**Exercise directions**
Beginning at the line that includes "energy 0.73 J/m²", return each line exactly through the end of the listing, and no line before it.

**Task material**
compound	symmetry	system	theory	remark	result
Al2Mg2Se5	P-3m1, no. 164	substitutional nitrogen on the selenium site, growth conditions giving the lowest defect formation energy	ML-r2SCAN+rVV10 with HSE06 band edges	further charges may be stable	formation energy with the Fermi level at midgap 1.40 eV
LaRhO3 (110)/tetragonal CaF2 (100)	-	-	ML-r2SCAN+rVV10 with HSE06 band edges	-	valence band offset ΔEv (positive if lower in the substrate) 4.49 eV
CuIn4Ir3	I4/mmm, no. 139	-	ML-r²SCAN	-	ħω_p 4.70 eV
TiIr/Si (100), with segregated Sb	-	-	ML-r²SCAN	-	interfacial energy γ 0.73 J/m²
BiCs2S4Y	P2/m, no. 10	-	ML-HSE	-	estimated energy band gap 2.59 eV
Hf3N2Sb2	R-3m, no. 166	(01-12) slab	ML-r²SCAN	-	specific surface energy 0.73 J/m²
Al6La4NaRh6	Im-3m, no. 229	(110) slab	ML-r²SCAN	-	specific surface energy 1.12 J/m²
Hf5CN4	Cmcm	-	ML-r²SCAN	-	bulk elastic modulus 276 GPa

**Expected output**
Hf3N2Sb2	R-3m, no. 166	(01-12) slab	ML-r²SCAN	-	specific surface energy 0.73 J/m²
Al6La4NaRh6	Im-3m, no. 229	(110) slab	ML-r²SCAN	-	specific surface energy 1.12 J/m²
Hf5CN4	Cmcm	-	ML-r²SCAN	-	bulk elastic modulus 276 GPa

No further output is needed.